**TASK DESCRIPTION**
Please restate, word for word, the lines below that begin at the one with "HCOO adsorbed on" and end at the one with "PtSi (space group". Leave out all other lines.

** Opening DATA UNDER STUDY block **

Calculated properties

missing O atom near the interface of amorphous Al$_{2}$O$_{3}$ with amorphous In$_{3}$GaZn$_{2}$O$_{8}$, distance to interface 2 = 2.8 Å, in a-In$_{3}$GaZn$_{2}$O$_{8}$, nearest neighbors 1 × Ga, 1 × In, 1 × Zn by HISS (remark: one site in one model; a metastable level in HSE06; the glass itself may hold the carrier; includes a wider rearrangement of the stack; not converged with the cell's size; the same calculation in HSE06 missed its lab check) → ε(+1/0) − E$_{VBM}$, a-In$_{3}$GaZn$_{2}$O$_{8}$ 2.72 eV
disilicon dinitride oxide (space group Cmc2$_{1}$), $\mathrm{B_{Si}}$–$\mathrm{H_{i}}$ center, charge +1, spin 1/2, about C1 symmetry, nucleus: Si with 1 O at 1.61 Å and 3 N at 1.69 to 1.80 Å, 1.8 Å from the atom with the most spin by DD-PBE0 on HSE06 geometries → spin density integrated over the atom's Voronoi cell -0.003 electrons
orthorhombic Pca2_1 Hf$_{0.5}$Zr$_{0.5}$O$_{2}$ with La and Sc on 6.25% and 6.25% of the cation sites and compensating V_O on 3.12% of the O sites, zero stress, one Hf$_{14}$Zr$_{14}$La$_{2}$Sc$_{2}$O$_{62}$ SQS supercell, coherent switching, oxygen moving across the cation planes, Pbcm pathway by r²SCAN+rVV10 (remark: the polar phase is strongly distorted) → V$_{TS}$ per cation 34.10 Å³, calculated VBM–CBM gap (at the transition state) 4.10 eV
bare TiN(100) surface, reaction MoO2Cl2 → MoO2Cl* + Cl* at a full inhibitor layer of HCOOH (bound by HCOOH → CHO2* + ½ H2; 5.6 per nm²), less one molecule per cell,, supercell area 1.78 nm², p$_{gas}$ = 10 Pa by transition-state theory on optB88-vdW//r²SCAN+rVV10 (remark: not checked against measurements; from a constrained structure, not a true saddle; with estimated vibrations) → E$_{a}$(from adsorbed state, 400 °C) in the Arrhenius rate law 0.04 eV, log10 of the surface reaction rate constant relative to the adsorbed state, k in s⁻¹, T = 400 °C 12.9, log10 of the back-reaction rate constant in s⁻¹ at 400 °C 12.0, log10 of the forward turnover frequency in s⁻¹ at 400 °C, neglecting the reverse reaction 4.2
amorphous InGaZnO$_{4}$, Ga atom (bonded to 4 O; to 5 O without the defect; 3.77 Å from the defect) at an O vacancy holding one H (charge -1; as H on metal; the missing O was bonded to 1 In and 3 Zn; nearest metals In at 1.4 Å, Zn at 2.2 Å, Zn at 2.4 Å, Zn at 3.0 Å and In at 3.2 Å) by HSE06 on r²SCAN geometries (remark: such values missed their lab check; a learned potential made the glass; metals trap two of the electrons, and in HSE06 such forms are almost never as stable as charge +1; includes a lasting rearrangement of the glass) → ⁷¹Ga quadrupole coupling constant (C_Q) 28.4 MHz
bare Co(0001) surface, tetrakis(dimethylamido)hafnium adsorbed on a full inhibitor layer of (dimethylamino)trimethylsilane (bound by SiMe3(NMe2) → SiC5H14N* + ½ H2; 2.0 per nm²), supercell area 1.47 nm², p$_{gas}$ = 10 Pa by transition-state theory on r²SCAN+rVV10 (remark: not checked against measurements; with estimated vibrations) → log10 of the fractional coverage of physisorbed or chemisorbed intact molecules in equilibrium with the gas at 250 °C, not counting reactions -7.7
HCOO adsorbed on Ir(111) precovered with 1.9 (MeCp) per nm², 1.61 nm² cell by rev-vdW-DF2 → net charge of the adsorbed species by Bader analysis -0.57 e, ΔΦ$_{ads}$ -0.14 eV, ω$_{max}$ of the adsorbate (harmonic) 2922 cm⁻¹
interstitial hydrogen in amorphous indium gallium zinc oxide (In:Ga:Zn = 3:1:2), sample #3 (168 atoms), Fermi level at the CBM, relative to ½H$_{2}$ by hybrid DFT (HSE06) (remark: a learned potential made the glass; not checked against measurements; the trap may ionise in a larger cell) → lowest formation energy over all sites for a hydroxyl next to two trapped electrons at charge -1 0.26 eV
(001)-oriented SrRuO$_{3}$/P4mm-BaTiO$_{3}$/SrRuO$_{3}$ heterostructure with RuO$_{2}$-terminated electrodes under short-circuit boundary conditions, 17 cation planes thick, ending in BaO, cubic perovskite SrRuO3 strained to fit the film, abrupt single-domain model, with Sr in place of all the outermost cations at its top interface, polarized toward the top interface by PBEsol on r²SCAN+rVV10 geometries (remark: not checked against measurements; sensitive to spin; a band edge may be pinned at the Fermi level; sensitive to spin in the reference capacitor) → ΔΦ$_{Bn}$ (top interface, vs. stoichiometric interface) 0.03 eV
PtSi (space group Pnma), jump of one host Si atom into a neighboring Si vacancy, 2.86 Å jump with fractional vector -0.36, -0.5, -0.17 by DFT (r2SCAN) (remark: not checked against measurements; the crystal distorts easily, so it may depend on the cell) → forward hop barrier 1.05 eV
nickel monosilicide (space group Pnma), brittle cleavage parallel to the (101) crystallographic plane, isostructural with MnP, with b the shortest axis and c the longest by DFT (r2SCAN) (remark: this method missed its lab check; leaves out plastic flow and lattice trapping) → minimum Griffith mode-I fracture toughness over crack-front directions 0.99 MPa m^0.5, Griffith fracture toughness K_Ic (max. over crack front orientations) 1.04 MPa m^0.5
4H-silicon carbide (space group P6$_{3}$mc), $\mathrm{Mg_{i}}$ defect, 4H phase, 1 × 10^20 cm^-3 of defects with charge +2, ignoring scattering by free carriers, mean over crystal directions by PBEsol (partly with r²SCAN force constants) + T-matrix and Boltzmann transport (remark: the same calculation in r2SCAN missed its lab check on dopants that give free carriers; the defect's scattering is probably a little low; from a small supercell, whose images affect the defect strongly) → lattice thermal conductivity κ$_{L}$ at 200 K 492 W/m-K, lattice thermal conductivity κ$_{L}$ at 400 K 181 W/m-K, lattice thermal conductivity κ$_{L}$ at 600 K 115 W/m-K
face-centered cubic aluminum, migration of the $\mathrm{Mo_{Al}}$–$\mathrm{V_{Al}}$ pair, path: the lowest for long-range travel by DFT (r2SCAN) (remark: the same calculation in PBEsol missed its lab check) → minimum eigenvalue of ΔP$_{ij}$ = P$_{ij}$(saddle) − ⟨P$_{ij}$(ground state)⟩, averaged over orientations, P being the elastic dipole tensor (positive for expansion) -4.4 eV, intermediate principal component of the activation elastic dipole, saddle point minus orientation-averaged ground state (positive if it expands the crystal) 1.0 eV, highest principal value of the activation elastic dipole tensor (saddle point minus orientation-averaged ground state, positive for expansion) 7.1 eV
decomposition step of surface-bound cyclic C(CCH$_{3}$)CHCH(O)CHCH to cyclic C(CCH$_{2}$)CHCH(O)CHCH plus adsorbed H on Ru(10-11) by optB88-vdW//rev-vdW-DF2 (remark: not checked against measurements) → reaction energy relative to isolated adsorbed species, without coadsorbate interactions -0.23 eV
B-substituted wurtzite Al$_{0.67}$Sc$_{0.33}$N (8.33% cation-site substitution), film orientation (0001), +1% biaxial strain, Al$_{28}$Sc$_{16}$B$_{4}$N$_{48}$ simulation cell, one quasi-random structure by DFT-PBEsol (remark: the same calculation in HSE06 missed its lab check) → calculated VBM–CBM gap (counting any defect levels) 2.25 eV
niobium trialuminide (space group I4/mmm), $\mathrm{Ru_{Al}}$ defect, D0_22-ordered, aluminum site at Wyckoff 2b by DFT (r2SCAN) (remark: not checked against measurements) → relative formation energy of Ru (most stable site = 0) under extreme Al-rich conditions, at which a native defect forms at no energy cost 4.24 eV, relative formation energy of Ru (most stable site = 0) under extreme Nb-rich conditions, at which a native defect forms at no energy cost 0.54 eV, relative formation energy of Ru (most stable site = 0) at chemical potentials midway between the two limits 2.05 eV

** Closing DATA UNDER STUDY block **

**EXPECTED ANSWER**
HCOO adsorbed on Ir(111) precovered with 1.9 (MeCp) per nm², 1.61 nm² cell by rev-vdW-DF2 → net charge of the adsorbed species by Bader analysis -0.57 e, ΔΦ$_{ads}$ -0.14 eV, ω$_{max}$ of the adsorbate (harmonic) 2922 cm⁻¹
interstitial hydrogen in amorphous indium gallium zinc oxide (In:Ga:Zn = 3:1:2), sample #3 (168 atoms), Fermi level at the CBM, relative to ½H$_{2}$ by hybrid DFT (HSE06) (remark: a learned potential made the glass; not checked against measurements; the trap may ionise in a larger cell) → lowest formation energy over all sites for a hydroxyl next to two trapped electrons at charge -1 0.26 eV
(001)-oriented SrRuO$_{3}$/P4mm-BaTiO$_{3}$/SrRuO$_{3}$ heterostructure with RuO$_{2}$-terminated electrodes under short-circuit boundary conditions, 17 cation planes thick, ending in BaO, cubic perovskite SrRuO3 strained to fit the film, abrupt single-domain model, with Sr in place of all the outermost cations at its top interface, polarized toward the top interface by PBEsol on r²SCAN+rVV10 geometries (remark: not checked against measurements; sensitive to spin; a band edge may be pinned at the Fermi level; sensitive to spin in the reference capacitor) → ΔΦ$_{Bn}$ (top interface, vs. stoichiometric interface) 0.03 eV
PtSi (space group Pnma), jump of one host Si atom into a neighboring Si vacancy, 2.86 Å jump with fractional vector -0.36, -0.5, -0.17 by DFT (r2SCAN) (remark: not checked against measurements; the crystal distorts easily, so it may depend on the cell) → forward hop barrier 1.05 eV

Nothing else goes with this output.